▶ [WORK INSTRUCTION]: If a line in the entries below contains "result", copy it.

===== INPUT DATA

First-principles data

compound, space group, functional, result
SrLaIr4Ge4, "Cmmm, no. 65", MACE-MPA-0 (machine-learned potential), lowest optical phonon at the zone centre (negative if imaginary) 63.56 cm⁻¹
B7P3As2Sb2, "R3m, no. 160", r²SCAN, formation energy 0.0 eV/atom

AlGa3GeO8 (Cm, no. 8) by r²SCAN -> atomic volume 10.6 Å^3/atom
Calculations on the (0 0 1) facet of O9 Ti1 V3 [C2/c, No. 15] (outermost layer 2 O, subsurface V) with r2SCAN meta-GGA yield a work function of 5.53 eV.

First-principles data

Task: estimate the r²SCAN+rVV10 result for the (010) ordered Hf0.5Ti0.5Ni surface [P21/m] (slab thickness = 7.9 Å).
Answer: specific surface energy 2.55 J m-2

==========
===== INPUT DATA

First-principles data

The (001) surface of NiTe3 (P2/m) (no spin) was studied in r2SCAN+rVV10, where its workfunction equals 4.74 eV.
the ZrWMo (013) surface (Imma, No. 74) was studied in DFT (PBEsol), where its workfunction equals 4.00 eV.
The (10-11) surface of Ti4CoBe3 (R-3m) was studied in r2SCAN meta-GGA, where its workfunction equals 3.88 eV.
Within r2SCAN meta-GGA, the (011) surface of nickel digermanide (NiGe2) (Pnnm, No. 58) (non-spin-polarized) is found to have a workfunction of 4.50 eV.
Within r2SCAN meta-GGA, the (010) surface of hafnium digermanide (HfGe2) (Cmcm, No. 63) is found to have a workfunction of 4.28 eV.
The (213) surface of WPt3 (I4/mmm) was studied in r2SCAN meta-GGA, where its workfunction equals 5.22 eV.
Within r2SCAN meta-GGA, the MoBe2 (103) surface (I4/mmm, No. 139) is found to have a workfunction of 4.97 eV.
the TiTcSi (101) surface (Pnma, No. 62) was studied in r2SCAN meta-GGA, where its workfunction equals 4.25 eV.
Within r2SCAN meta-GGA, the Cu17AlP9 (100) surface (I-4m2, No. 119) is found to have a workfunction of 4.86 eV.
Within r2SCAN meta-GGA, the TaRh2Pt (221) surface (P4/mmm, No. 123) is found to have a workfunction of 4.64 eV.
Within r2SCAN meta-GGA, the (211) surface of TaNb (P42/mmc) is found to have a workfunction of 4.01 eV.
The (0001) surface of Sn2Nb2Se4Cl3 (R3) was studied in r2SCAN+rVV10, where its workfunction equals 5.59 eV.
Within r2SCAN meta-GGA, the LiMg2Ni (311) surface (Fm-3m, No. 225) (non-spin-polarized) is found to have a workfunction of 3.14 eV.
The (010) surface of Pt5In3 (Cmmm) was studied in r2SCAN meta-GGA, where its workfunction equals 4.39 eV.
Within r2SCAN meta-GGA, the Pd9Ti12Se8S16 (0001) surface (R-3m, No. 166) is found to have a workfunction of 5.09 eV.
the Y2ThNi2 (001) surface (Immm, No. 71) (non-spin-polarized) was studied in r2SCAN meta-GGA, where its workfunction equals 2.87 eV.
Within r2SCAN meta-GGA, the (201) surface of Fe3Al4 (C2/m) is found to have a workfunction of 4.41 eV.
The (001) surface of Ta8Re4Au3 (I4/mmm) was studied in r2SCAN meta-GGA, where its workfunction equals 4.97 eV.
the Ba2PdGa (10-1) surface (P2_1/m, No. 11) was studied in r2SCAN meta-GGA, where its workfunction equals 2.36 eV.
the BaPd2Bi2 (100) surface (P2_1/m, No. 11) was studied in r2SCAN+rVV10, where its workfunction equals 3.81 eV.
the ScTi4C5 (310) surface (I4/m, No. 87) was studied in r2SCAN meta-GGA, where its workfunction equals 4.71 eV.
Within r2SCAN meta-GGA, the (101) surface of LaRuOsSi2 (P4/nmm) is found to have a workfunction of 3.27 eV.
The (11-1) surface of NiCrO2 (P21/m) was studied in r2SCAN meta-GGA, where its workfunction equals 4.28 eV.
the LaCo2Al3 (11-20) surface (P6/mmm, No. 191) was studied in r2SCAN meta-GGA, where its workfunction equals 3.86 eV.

==========

▶ [SOLVED PROBLEM]:
compound, space group, functional, result
Task: estimate the r²SCAN+rVV10 result for the (010) ordered Hf0.5Ti0.5Ni surface [P21/m] (slab thickness = 7.9 Å).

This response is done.